The span to repeat in the listing below runs from the line containing "Si2CGe (space group" to the line containing "ordered Ge0.25Si0.75O2 (space", inclusive. Repeat it exactly, and only it.

┌──

lanthanum platinum silicide (La2PtSi6) (space group Amm2, #38) / DFT (PBEsol) / volume per atom 20.0 Å^3/atom
intermetallic AuZn2 (space group I4/mmm, #139), uniaxially strained by +2.25% along [110] / DFT (PBEsol) (remark: doubtful) / strain energy 2.493 meV per atom
Si2CGe (space group P3m1, #156), uniaxially strained by -2.25% along [0001] / GFN1-xTB (tight binding) / D(E) averaged from about 0.4 eV below to about 0.4 eV above EF 0.081 states/eV per atom / strain energy 5.732 meV per atom / axial stress under uniaxial loading (tensile positive) -5.164 GPa
intermetallic LaNi4Zn (space group P-6m2, #187) / optB88-vdW / D(E) averaged from about 0.2 eV below to about 0.2 eV above EF 0.668 states/eV per atom
ordered Ge0.25Si0.75O2 (space group Immm, #71), at p = 6 GPa / DFT (PBEsol) / maximum first-shell bond length around oxygen 1.864 Å / relative volume change -2.089 %
lithium aluminum tin oxide (LiAlSn2O6) (space group Pmm2, #25) / DFT (PBEsol) (remark: doubtful: it includes the strain energy of another functional's geometry) / formation energy per atom -1.85 eV per atom
barium lead zirconium oxide (BaPbZr2O6) (space group Pmm2, #25), uniaxially strained by +1.5% along [001] / rVV10 / electron band mass 1.22 mₑ
intermetallic Co2AgAl3 (space group Cm, #8), at p = 1.5 GPa / DFT (PBE) / maximum first-shell bond length around silver 3.053 Å / relative volume change -1.123 %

└──

> [Result of the task]
Si2CGe (space group P3m1, #156), uniaxially strained by -2.25% along [0001] / GFN1-xTB (tight binding) / D(E) averaged from about 0.4 eV below to about 0.4 eV above EF 0.081 states/eV per atom / strain energy 5.732 meV per atom / axial stress under uniaxial loading (tensile positive) -5.164 GPa
intermetallic LaNi4Zn (space group P-6m2, #187) / optB88-vdW / D(E) averaged from about 0.2 eV below to about 0.2 eV above EF 0.668 states/eV per atom
ordered Ge0.25Si0.75O2 (space group Immm, #71), at p = 6 GPa / DFT (PBEsol) / maximum first-shell bond length around oxygen 1.864 Å / relative volume change -2.089 %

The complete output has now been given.